§ TASK TO COMPLETE
In your answer, print every record exactly as it is written.

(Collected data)
--------------------------------

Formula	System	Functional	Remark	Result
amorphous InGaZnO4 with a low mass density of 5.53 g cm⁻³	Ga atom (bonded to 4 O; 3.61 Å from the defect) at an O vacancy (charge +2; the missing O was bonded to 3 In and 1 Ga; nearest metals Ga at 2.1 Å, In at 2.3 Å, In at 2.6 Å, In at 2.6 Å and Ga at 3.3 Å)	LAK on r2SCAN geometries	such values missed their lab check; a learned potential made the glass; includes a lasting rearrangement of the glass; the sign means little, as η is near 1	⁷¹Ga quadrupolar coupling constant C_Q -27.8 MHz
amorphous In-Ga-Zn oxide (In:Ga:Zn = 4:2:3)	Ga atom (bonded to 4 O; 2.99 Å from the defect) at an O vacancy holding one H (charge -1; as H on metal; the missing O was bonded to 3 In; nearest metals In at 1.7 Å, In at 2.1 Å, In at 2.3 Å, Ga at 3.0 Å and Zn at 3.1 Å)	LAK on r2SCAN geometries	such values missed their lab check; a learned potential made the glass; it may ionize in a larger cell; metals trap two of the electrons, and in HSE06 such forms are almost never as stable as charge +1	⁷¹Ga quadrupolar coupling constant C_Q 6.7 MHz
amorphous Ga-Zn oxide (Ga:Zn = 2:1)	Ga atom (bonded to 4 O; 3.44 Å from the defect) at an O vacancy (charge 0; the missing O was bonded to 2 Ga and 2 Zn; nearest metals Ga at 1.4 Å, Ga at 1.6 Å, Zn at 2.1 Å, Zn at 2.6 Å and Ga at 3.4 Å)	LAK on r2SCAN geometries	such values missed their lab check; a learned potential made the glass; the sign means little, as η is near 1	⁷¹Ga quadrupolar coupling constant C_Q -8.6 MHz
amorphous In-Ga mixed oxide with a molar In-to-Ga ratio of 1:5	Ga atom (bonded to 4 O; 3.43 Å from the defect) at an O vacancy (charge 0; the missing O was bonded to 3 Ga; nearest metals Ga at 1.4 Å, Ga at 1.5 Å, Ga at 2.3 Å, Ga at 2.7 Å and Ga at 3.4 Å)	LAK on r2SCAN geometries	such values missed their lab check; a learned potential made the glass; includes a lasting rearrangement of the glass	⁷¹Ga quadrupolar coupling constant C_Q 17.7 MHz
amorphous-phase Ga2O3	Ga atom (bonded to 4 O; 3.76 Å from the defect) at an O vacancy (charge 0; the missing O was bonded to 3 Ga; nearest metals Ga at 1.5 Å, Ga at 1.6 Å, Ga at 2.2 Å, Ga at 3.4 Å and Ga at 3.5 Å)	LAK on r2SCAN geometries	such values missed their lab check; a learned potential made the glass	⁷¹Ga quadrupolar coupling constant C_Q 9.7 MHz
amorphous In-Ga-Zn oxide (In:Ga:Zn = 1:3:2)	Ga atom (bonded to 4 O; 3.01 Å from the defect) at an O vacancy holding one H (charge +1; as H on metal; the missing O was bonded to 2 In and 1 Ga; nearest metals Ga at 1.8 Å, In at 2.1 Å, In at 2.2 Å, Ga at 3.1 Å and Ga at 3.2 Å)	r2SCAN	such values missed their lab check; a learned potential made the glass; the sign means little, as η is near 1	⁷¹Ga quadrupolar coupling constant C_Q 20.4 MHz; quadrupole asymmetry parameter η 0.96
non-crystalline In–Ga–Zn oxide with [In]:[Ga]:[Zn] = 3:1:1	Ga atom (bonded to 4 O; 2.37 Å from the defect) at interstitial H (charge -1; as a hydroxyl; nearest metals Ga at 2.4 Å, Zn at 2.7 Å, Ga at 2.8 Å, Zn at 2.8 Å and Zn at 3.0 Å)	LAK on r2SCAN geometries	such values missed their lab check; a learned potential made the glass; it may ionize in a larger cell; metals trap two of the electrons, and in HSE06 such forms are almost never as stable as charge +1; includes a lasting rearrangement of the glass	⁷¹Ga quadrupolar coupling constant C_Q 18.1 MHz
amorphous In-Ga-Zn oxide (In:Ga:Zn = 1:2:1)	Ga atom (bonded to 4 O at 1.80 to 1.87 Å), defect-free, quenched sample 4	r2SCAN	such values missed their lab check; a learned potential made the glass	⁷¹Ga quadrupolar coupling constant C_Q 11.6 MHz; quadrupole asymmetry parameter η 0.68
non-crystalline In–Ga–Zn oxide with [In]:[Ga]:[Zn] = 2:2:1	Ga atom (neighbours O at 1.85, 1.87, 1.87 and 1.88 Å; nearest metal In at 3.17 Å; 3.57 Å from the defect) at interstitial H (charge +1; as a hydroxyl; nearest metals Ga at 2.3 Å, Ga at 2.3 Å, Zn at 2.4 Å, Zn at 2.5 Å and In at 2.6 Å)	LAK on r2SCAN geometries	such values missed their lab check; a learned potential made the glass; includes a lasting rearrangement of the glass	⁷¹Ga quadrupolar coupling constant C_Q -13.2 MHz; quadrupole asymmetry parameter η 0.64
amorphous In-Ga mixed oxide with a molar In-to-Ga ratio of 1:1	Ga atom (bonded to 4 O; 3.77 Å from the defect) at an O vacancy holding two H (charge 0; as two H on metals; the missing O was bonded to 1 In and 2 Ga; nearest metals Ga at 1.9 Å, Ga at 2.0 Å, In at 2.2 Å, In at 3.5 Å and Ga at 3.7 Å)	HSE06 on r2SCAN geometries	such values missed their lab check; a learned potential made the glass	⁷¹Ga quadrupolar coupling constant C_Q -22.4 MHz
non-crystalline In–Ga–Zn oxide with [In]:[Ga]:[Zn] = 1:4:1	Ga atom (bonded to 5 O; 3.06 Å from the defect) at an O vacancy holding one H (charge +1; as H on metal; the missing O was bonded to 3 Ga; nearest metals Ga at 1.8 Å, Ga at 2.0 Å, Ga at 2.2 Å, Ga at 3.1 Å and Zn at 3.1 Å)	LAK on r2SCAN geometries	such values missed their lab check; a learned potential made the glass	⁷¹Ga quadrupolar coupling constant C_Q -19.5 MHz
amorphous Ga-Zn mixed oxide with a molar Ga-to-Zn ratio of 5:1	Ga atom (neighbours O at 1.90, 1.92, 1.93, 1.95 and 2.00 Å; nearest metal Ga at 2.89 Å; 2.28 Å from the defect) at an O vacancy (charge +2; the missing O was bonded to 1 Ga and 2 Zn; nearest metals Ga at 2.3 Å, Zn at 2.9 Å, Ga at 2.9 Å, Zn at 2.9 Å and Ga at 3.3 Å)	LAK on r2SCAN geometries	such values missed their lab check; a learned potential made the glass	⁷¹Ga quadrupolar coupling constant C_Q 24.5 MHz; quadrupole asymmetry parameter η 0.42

--------------------------------

§ EXERCISE SOLUTION
Formula	System	Functional	Remark	Result
amorphous InGaZnO4 with a low mass density of 5.53 g cm⁻³	Ga atom (bonded to 4 O; 3.61 Å from the defect) at an O vacancy (charge +2; the missing O was bonded to 3 In and 1 Ga; nearest metals Ga at 2.1 Å, In at 2.3 Å, In at 2.6 Å, In at 2.6 Å and Ga at 3.3 Å)	LAK on r2SCAN geometries	such values missed their lab check; a learned potential made the glass; includes a lasting rearrangement of the glass; the sign means little, as η is near 1	⁷¹Ga quadrupolar coupling constant C_Q -27.8 MHz
amorphous In-Ga-Zn oxide (In:Ga:Zn = 4:2:3)	Ga atom (bonded to 4 O; 2.99 Å from the defect) at an O vacancy holding one H (charge -1; as H on metal; the missing O was bonded to 3 In; nearest metals In at 1.7 Å, In at 2.1 Å, In at 2.3 Å, Ga at 3.0 Å and Zn at 3.1 Å)	LAK on r2SCAN geometries	such values missed their lab check; a learned potential made the glass; it may ionize in a larger cell; metals trap two of the electrons, and in HSE06 such forms are almost never as stable as charge +1	⁷¹Ga quadrupolar coupling constant C_Q 6.7 MHz
amorphous Ga-Zn oxide (Ga:Zn = 2:1)	Ga atom (bonded to 4 O; 3.44 Å from the defect) at an O vacancy (charge 0; the missing O was bonded to 2 Ga and 2 Zn; nearest metals Ga at 1.4 Å, Ga at 1.6 Å, Zn at 2.1 Å, Zn at 2.6 Å and Ga at 3.4 Å)	LAK on r2SCAN geometries	such values missed their lab check; a learned potential made the glass; the sign means little, as η is near 1	⁷¹Ga quadrupolar coupling constant C_Q -8.6 MHz
amorphous In-Ga mixed oxide with a molar In-to-Ga ratio of 1:5	Ga atom (bonded to 4 O; 3.43 Å from the defect) at an O vacancy (charge 0; the missing O was bonded to 3 Ga; nearest metals Ga at 1.4 Å, Ga at 1.5 Å, Ga at 2.3 Å, Ga at 2.7 Å and Ga at 3.4 Å)	LAK on r2SCAN geometries	such values missed their lab check; a learned potential made the glass; includes a lasting rearrangement of the glass	⁷¹Ga quadrupolar coupling constant C_Q 17.7 MHz
amorphous-phase Ga2O3	Ga atom (bonded to 4 O; 3.76 Å from the defect) at an O vacancy (charge 0; the missing O was bonded to 3 Ga; nearest metals Ga at 1.5 Å, Ga at 1.6 Å, Ga at 2.2 Å, Ga at 3.4 Å and Ga at 3.5 Å)	LAK on r2SCAN geometries	such values missed their lab check; a learned potential made the glass	⁷¹Ga quadrupolar coupling constant C_Q 9.7 MHz
amorphous In-Ga-Zn oxide (In:Ga:Zn = 1:3:2)	Ga atom (bonded to 4 O; 3.01 Å from the defect) at an O vacancy holding one H (charge +1; as H on metal; the missing O was bonded to 2 In and 1 Ga; nearest metals Ga at 1.8 Å, In at 2.1 Å, In at 2.2 Å, Ga at 3.1 Å and Ga at 3.2 Å)	r2SCAN	such values missed their lab check; a learned potential made the glass; the sign means little, as η is near 1	⁷¹Ga quadrupolar coupling constant C_Q 20.4 MHz; quadrupole asymmetry parameter η 0.96
non-crystalline In–Ga–Zn oxide with [In]:[Ga]:[Zn] = 3:1:1	Ga atom (bonded to 4 O; 2.37 Å from the defect) at interstitial H (charge -1; as a hydroxyl; nearest metals Ga at 2.4 Å, Zn at 2.7 Å, Ga at 2.8 Å, Zn at 2.8 Å and Zn at 3.0 Å)	LAK on r2SCAN geometries	such values missed their lab check; a learned potential made the glass; it may ionize in a larger cell; metals trap two of the electrons, and in HSE06 such forms are almost never as stable as charge +1; includes a lasting rearrangement of the glass	⁷¹Ga quadrupolar coupling constant C_Q 18.1 MHz
amorphous In-Ga-Zn oxide (In:Ga:Zn = 1:2:1)	Ga atom (bonded to 4 O at 1.80 to 1.87 Å), defect-free, quenched sample 4	r2SCAN	such values missed their lab check; a learned potential made the glass	⁷¹Ga quadrupolar coupling constant C_Q 11.6 MHz; quadrupole asymmetry parameter η 0.68
non-crystalline In–Ga–Zn oxide with [In]:[Ga]:[Zn] = 2:2:1	Ga atom (neighbours O at 1.85, 1.87, 1.87 and 1.88 Å; nearest metal In at 3.17 Å; 3.57 Å from the defect) at interstitial H (charge +1; as a hydroxyl; nearest metals Ga at 2.3 Å, Ga at 2.3 Å, Zn at 2.4 Å, Zn at 2.5 Å and In at 2.6 Å)	LAK on r2SCAN geometries	such values missed their lab check; a learned potential made the glass; includes a lasting rearrangement of the glass	⁷¹Ga quadrupolar coupling constant C_Q -13.2 MHz; quadrupole asymmetry parameter η 0.64
amorphous In-Ga mixed oxide with a molar In-to-Ga ratio of 1:1	Ga atom (bonded to 4 O; 3.77 Å from the defect) at an O vacancy holding two H (charge 0; as two H on metals; the missing O was bonded to 1 In and 2 Ga; nearest metals Ga at 1.9 Å, Ga at 2.0 Å, In at 2.2 Å, In at 3.5 Å and Ga at 3.7 Å)	HSE06 on r2SCAN geometries	such values missed their lab check; a learned potential made the glass	⁷¹Ga quadrupolar coupling constant C_Q -22.4 MHz
non-crystalline In–Ga–Zn oxide with [In]:[Ga]:[Zn] = 1:4:1	Ga atom (bonded to 5 O; 3.06 Å from the defect) at an O vacancy holding one H (charge +1; as H on metal; the missing O was bonded to 3 Ga; nearest metals Ga at 1.8 Å, Ga at 2.0 Å, Ga at 2.2 Å, Ga at 3.1 Å and Zn at 3.1 Å)	LAK on r2SCAN geometries	such values missed their lab check; a learned potential made the glass	⁷¹Ga quadrupolar coupling constant C_Q -19.5 MHz
amorphous Ga-Zn mixed oxide with a molar Ga-to-Zn ratio of 5:1	Ga atom (neighbours O at 1.90, 1.92, 1.93, 1.95 and 2.00 Å; nearest metal Ga at 2.89 Å; 2.28 Å from the defect) at an O vacancy (charge +2; the missing O was bonded to 1 Ga and 2 Zn; nearest metals Ga at 2.3 Å, Zn at 2.9 Å, Ga at 2.9 Å, Zn at 2.9 Å and Ga at 3.3 Å)	LAK on r2SCAN geometries	such values missed their lab check; a learned potential made the glass	⁷¹Ga quadrupolar coupling constant C_Q 24.5 MHz; quadrupole asymmetry parameter η 0.42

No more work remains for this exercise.